Work request –
Go through the data from its first line and retype each line, stopping once the line containing "atom -0.69 eV/atom" has been retyped.

Data supplied –
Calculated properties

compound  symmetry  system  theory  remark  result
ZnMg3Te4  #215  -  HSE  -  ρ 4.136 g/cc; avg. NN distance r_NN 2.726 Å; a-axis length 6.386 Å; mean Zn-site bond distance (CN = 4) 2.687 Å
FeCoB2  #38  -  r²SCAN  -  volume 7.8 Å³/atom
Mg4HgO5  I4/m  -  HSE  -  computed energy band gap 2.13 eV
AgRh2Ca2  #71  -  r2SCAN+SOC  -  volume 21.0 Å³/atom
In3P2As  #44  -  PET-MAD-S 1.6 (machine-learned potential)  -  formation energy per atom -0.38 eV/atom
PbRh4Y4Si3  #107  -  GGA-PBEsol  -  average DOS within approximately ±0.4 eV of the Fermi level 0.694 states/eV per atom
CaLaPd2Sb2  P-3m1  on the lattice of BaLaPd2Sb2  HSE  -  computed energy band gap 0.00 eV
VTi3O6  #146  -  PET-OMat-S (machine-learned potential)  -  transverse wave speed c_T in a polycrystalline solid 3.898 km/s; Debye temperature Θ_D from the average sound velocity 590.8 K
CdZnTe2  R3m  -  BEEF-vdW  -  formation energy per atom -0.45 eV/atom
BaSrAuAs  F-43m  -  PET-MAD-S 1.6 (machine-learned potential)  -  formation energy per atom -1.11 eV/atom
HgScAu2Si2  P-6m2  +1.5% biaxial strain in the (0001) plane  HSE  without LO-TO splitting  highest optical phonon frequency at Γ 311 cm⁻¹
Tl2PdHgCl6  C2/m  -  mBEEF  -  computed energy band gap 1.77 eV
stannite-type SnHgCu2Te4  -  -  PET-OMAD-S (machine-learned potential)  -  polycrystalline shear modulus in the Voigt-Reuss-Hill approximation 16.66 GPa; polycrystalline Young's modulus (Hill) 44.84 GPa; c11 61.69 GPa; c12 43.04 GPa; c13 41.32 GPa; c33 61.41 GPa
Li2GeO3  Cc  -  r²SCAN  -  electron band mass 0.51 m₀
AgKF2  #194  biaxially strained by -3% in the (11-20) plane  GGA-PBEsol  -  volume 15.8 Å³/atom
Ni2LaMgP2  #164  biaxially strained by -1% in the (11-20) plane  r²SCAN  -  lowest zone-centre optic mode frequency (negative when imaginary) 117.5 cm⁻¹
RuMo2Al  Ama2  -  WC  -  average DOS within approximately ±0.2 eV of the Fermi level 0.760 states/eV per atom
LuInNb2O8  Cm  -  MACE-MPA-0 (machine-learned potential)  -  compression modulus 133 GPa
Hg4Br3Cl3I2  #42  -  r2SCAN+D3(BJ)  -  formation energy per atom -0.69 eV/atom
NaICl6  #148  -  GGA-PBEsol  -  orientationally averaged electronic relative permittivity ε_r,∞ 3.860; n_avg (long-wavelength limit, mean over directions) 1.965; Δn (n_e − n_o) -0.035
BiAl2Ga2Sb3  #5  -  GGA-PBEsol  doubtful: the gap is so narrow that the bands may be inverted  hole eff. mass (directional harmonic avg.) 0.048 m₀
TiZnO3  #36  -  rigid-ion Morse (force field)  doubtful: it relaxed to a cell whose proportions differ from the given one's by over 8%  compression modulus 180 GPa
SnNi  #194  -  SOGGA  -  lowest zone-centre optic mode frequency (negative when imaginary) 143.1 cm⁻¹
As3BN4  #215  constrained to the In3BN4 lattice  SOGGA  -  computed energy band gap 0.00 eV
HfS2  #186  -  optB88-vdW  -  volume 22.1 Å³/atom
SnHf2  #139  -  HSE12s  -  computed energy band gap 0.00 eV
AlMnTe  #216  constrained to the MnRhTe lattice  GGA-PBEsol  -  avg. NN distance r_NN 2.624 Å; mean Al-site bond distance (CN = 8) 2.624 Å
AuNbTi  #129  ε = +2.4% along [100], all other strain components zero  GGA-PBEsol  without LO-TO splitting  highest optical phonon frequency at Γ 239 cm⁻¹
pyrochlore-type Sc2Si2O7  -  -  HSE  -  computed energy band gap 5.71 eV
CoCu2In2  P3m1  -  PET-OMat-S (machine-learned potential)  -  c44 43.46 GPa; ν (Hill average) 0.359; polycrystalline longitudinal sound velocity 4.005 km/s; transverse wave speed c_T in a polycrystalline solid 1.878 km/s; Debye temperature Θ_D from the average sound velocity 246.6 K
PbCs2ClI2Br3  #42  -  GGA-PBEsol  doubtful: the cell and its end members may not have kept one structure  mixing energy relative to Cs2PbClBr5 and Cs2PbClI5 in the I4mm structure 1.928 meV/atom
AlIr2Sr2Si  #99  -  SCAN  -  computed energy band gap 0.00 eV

Response to this exercise –
Calculated properties

compound  symmetry  system  theory  remark  result
ZnMg3Te4  #215  -  HSE  -  ρ 4.136 g/cc; avg. NN distance r_NN 2.726 Å; a-axis length 6.386 Å; mean Zn-site bond distance (CN = 4) 2.687 Å
FeCoB2  #38  -  r²SCAN  -  volume 7.8 Å³/atom
Mg4HgO5  I4/m  -  HSE  -  computed energy band gap 2.13 eV
AgRh2Ca2  #71  -  r2SCAN+SOC  -  volume 21.0 Å³/atom
In3P2As  #44  -  PET-MAD-S 1.6 (machine-learned potential)  -  formation energy per atom -0.38 eV/atom
PbRh4Y4Si3  #107  -  GGA-PBEsol  -  average DOS within approximately ±0.4 eV of the Fermi level 0.694 states/eV per atom
CaLaPd2Sb2  P-3m1  on the lattice of BaLaPd2Sb2  HSE  -  computed energy band gap 0.00 eV
VTi3O6  #146  -  PET-OMat-S (machine-learned potential)  -  transverse wave speed c_T in a polycrystalline solid 3.898 km/s; Debye temperature Θ_D from the average sound velocity 590.8 K
CdZnTe2  R3m  -  BEEF-vdW  -  formation energy per atom -0.45 eV/atom
BaSrAuAs  F-43m  -  PET-MAD-S 1.6 (machine-learned potential)  -  formation energy per atom -1.11 eV/atom
HgScAu2Si2  P-6m2  +1.5% biaxial strain in the (0001) plane  HSE  without LO-TO splitting  highest optical phonon frequency at Γ 311 cm⁻¹
Tl2PdHgCl6  C2/m  -  mBEEF  -  computed energy band gap 1.77 eV
stannite-type SnHgCu2Te4  -  -  PET-OMAD-S (machine-learned potential)  -  polycrystalline shear modulus in the Voigt-Reuss-Hill approximation 16.66 GPa; polycrystalline Young's modulus (Hill) 44.84 GPa; c11 61.69 GPa; c12 43.04 GPa; c13 41.32 GPa; c33 61.41 GPa
Li2GeO3  Cc  -  r²SCAN  -  electron band mass 0.51 m₀
AgKF2  #194  biaxially strained by -3% in the (11-20) plane  GGA-PBEsol  -  volume 15.8 Å³/atom
Ni2LaMgP2  #164  biaxially strained by -1% in the (11-20) plane  r²SCAN  -  lowest zone-centre optic mode frequency (negative when imaginary) 117.5 cm⁻¹
RuMo2Al  Ama2  -  WC  -  average DOS within approximately ±0.2 eV of the Fermi level 0.760 states/eV per atom
LuInNb2O8  Cm  -  MACE-MPA-0 (machine-learned potential)  -  compression modulus 133 GPa
Hg4Br3Cl3I2  #42  -  r2SCAN+D3(BJ)  -  formation energy per atom -0.69 eV/atom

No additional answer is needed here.